» **EXERCISE**:
Repeat only the stretch of lines below that runs from the line with "They can include" through the line with "Ga 7.821 10.68 10.527", unaltered.

» **INFORMATION SUPPLIED**:
###

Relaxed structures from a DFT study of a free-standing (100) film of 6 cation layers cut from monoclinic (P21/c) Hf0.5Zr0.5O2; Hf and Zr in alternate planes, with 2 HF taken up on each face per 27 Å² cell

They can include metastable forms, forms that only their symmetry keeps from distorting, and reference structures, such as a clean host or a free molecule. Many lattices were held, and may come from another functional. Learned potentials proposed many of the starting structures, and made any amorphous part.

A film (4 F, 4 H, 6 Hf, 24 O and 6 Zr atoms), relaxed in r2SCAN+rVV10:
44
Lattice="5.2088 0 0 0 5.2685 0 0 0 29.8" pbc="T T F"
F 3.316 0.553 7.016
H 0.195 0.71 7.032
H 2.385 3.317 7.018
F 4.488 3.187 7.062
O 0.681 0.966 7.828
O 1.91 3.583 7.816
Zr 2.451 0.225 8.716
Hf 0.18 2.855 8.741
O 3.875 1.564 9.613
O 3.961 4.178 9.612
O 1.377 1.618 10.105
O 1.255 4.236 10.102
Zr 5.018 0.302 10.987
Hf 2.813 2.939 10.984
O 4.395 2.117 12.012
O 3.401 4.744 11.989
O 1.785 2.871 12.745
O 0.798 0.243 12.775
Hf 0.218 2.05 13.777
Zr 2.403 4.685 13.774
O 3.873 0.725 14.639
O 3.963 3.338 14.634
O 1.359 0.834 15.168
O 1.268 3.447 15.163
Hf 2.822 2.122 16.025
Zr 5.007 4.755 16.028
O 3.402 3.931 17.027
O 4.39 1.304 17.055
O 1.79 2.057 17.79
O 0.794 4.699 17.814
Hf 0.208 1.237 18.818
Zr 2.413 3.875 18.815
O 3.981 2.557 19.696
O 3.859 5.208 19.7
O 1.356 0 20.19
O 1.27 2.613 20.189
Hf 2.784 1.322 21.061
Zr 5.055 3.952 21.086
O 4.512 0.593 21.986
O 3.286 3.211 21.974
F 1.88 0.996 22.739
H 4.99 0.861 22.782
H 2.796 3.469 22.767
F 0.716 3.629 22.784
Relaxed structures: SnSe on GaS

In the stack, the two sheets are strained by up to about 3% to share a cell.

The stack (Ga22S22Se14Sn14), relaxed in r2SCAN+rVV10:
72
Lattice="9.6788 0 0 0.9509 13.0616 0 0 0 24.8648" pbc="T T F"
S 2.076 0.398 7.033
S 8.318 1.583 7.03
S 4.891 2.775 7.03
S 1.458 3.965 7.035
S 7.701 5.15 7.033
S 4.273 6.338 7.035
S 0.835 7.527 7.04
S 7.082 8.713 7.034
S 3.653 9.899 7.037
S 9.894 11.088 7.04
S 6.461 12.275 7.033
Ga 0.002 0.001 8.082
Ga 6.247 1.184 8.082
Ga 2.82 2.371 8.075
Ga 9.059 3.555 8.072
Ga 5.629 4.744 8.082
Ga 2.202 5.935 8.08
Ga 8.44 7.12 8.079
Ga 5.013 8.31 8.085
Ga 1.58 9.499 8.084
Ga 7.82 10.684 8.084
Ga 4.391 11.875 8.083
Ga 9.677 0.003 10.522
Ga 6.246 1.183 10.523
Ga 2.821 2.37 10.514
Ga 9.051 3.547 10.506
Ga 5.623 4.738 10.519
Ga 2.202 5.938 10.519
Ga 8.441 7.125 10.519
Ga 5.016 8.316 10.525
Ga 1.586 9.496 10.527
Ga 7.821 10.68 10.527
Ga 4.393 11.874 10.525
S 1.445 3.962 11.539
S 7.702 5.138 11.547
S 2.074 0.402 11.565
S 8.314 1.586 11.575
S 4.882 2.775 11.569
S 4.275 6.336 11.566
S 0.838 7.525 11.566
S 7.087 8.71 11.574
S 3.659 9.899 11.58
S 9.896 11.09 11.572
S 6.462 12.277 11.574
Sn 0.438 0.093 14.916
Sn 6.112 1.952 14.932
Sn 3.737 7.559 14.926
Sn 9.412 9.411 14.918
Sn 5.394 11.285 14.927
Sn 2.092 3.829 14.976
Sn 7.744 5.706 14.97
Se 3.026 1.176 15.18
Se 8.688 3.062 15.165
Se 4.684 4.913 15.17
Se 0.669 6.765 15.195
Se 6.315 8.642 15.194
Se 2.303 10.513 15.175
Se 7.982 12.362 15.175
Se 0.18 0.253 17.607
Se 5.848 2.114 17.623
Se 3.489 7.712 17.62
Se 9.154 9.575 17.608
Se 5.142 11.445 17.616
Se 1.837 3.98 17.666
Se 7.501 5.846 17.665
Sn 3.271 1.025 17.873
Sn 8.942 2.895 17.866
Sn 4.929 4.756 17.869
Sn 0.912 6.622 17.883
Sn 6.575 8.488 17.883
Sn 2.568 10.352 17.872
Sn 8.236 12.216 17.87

###

» **OUTPUT FOR THIS EXERCISE**:
They can include metastable forms, forms that only their symmetry keeps from distorting, and reference structures, such as a clean host or a free molecule. Many lattices were held, and may come from another functional. Learned potentials proposed many of the starting structures, and made any amorphous part.

A film (4 F, 4 H, 6 Hf, 24 O and 6 Zr atoms), relaxed in r2SCAN+rVV10:
44
Lattice="5.2088 0 0 0 5.2685 0 0 0 29.8" pbc="T T F"
F 3.316 0.553 7.016
H 0.195 0.71 7.032
H 2.385 3.317 7.018
F 4.488 3.187 7.062
O 0.681 0.966 7.828
O 1.91 3.583 7.816
Zr 2.451 0.225 8.716
Hf 0.18 2.855 8.741
O 3.875 1.564 9.613
O 3.961 4.178 9.612
O 1.377 1.618 10.105
O 1.255 4.236 10.102
Zr 5.018 0.302 10.987
Hf 2.813 2.939 10.984
O 4.395 2.117 12.012
O 3.401 4.744 11.989
O 1.785 2.871 12.745
O 0.798 0.243 12.775
Hf 0.218 2.05 13.777
Zr 2.403 4.685 13.774
O 3.873 0.725 14.639
O 3.963 3.338 14.634
O 1.359 0.834 15.168
O 1.268 3.447 15.163
Hf 2.822 2.122 16.025
Zr 5.007 4.755 16.028
O 3.402 3.931 17.027
O 4.39 1.304 17.055
O 1.79 2.057 17.79
O 0.794 4.699 17.814
Hf 0.208 1.237 18.818
Zr 2.413 3.875 18.815
O 3.981 2.557 19.696
O 3.859 5.208 19.7
O 1.356 0 20.19
O 1.27 2.613 20.189
Hf 2.784 1.322 21.061
Zr 5.055 3.952 21.086
O 4.512 0.593 21.986
O 3.286 3.211 21.974
F 1.88 0.996 22.739
H 4.99 0.861 22.782
H 2.796 3.469 22.767
F 0.716 3.629 22.784
Relaxed structures: SnSe on GaS

In the stack, the two sheets are strained by up to about 3% to share a cell.

The stack (Ga22S22Se14Sn14), relaxed in r2SCAN+rVV10:
72
Lattice="9.6788 0 0 0.9509 13.0616 0 0 0 24.8648" pbc="T T F"
S 2.076 0.398 7.033
S 8.318 1.583 7.03
S 4.891 2.775 7.03
S 1.458 3.965 7.035
S 7.701 5.15 7.033
S 4.273 6.338 7.035
S 0.835 7.527 7.04
S 7.082 8.713 7.034
S 3.653 9.899 7.037
S 9.894 11.088 7.04
S 6.461 12.275 7.033
Ga 0.002 0.001 8.082
Ga 6.247 1.184 8.082
Ga 2.82 2.371 8.075
Ga 9.059 3.555 8.072
Ga 5.629 4.744 8.082
Ga 2.202 5.935 8.08
Ga 8.44 7.12 8.079
Ga 5.013 8.31 8.085
Ga 1.58 9.499 8.084
Ga 7.82 10.684 8.084
Ga 4.391 11.875 8.083
Ga 9.677 0.003 10.522
Ga 6.246 1.183 10.523
Ga 2.821 2.37 10.514
Ga 9.051 3.547 10.506
Ga 5.623 4.738 10.519
Ga 2.202 5.938 10.519
Ga 8.441 7.125 10.519
Ga 5.016 8.316 10.525
Ga 1.586 9.496 10.527
Ga 7.821 10.68 10.527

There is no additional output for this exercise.